Problem to solve - Since the entries below must stay intact, return each one exactly.

[Stored data entries]

Surrogate-model predictions

compound  space group  system  method  result
zinc-blende InP  F-43m  Sb at a site normally held by In directly beside Si on the P sublattice  ML-predicted HSE06  binding energy when E_F lies at the conduction band's bottom 0.67 eV
α-quartz SiO2  -  P occupying one O site in the first coordination shell of the Fe-on-Si substitution  ML-estimated HSE06  binding energy (Fermi level at the conduction band's bottom) -0.64 eV
Hf0.5Zr0.5O2 in hafnia's polar orthorhombic form, with Hf and Zr in alternate (001) planes  -  nearest-neighbour pair of one Li atom in an interstitial position and a single Mn interstitial  estimated HSE06  complex binding energy for total charge +2 0.04 eV
θ-Al2O3  -  Si in interstitial configuration in the -2 charge state  ML-r2SCAN  migration barrier 0.95 eV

Surrogate-model predictions

ML-estimated HSE06 predicts that Cu migration by the vacancy mechanism in SiC [P63mc] (4H, on Si's site, paired with a vacancy of Si, charge +1) has an energy barrier for diffusion (excluding formation) of 4.47 eV.
ML-HSE06 gives interstitial Sn in charge state +2 in ZrSiO4 [I41/amd] (zircon-type) a kinetic barrier to long-range diffusion of 0.69 eV.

Task solution -
Surrogate-model predictions

compound  space group  system  method  result
zinc-blende InP  F-43m  Sb at a site normally held by In directly beside Si on the P sublattice  ML-predicted HSE06  binding energy when E_F lies at the conduction band's bottom 0.67 eV
α-quartz SiO2  -  P occupying one O site in the first coordination shell of the Fe-on-Si substitution  ML-estimated HSE06  binding energy (Fermi level at the conduction band's bottom) -0.64 eV
Hf0.5Zr0.5O2 in hafnia's polar orthorhombic form, with Hf and Zr in alternate (001) planes  -  nearest-neighbour pair of one Li atom in an interstitial position and a single Mn interstitial  estimated HSE06  complex binding energy for total charge +2 0.04 eV
θ-Al2O3  -  Si in interstitial configuration in the -2 charge state  ML-r2SCAN  migration barrier 0.95 eV

Surrogate-model predictions

ML-estimated HSE06 predicts that Cu migration by the vacancy mechanism in SiC [P63mc] (4H, on Si's site, paired with a vacancy of Si, charge +1) has an energy barrier for diffusion (excluding formation) of 4.47 eV.
ML-HSE06 gives interstitial Sn in charge state +2 in ZrSiO4 [I41/amd] (zircon-type) a kinetic barrier to long-range diffusion of 0.69 eV.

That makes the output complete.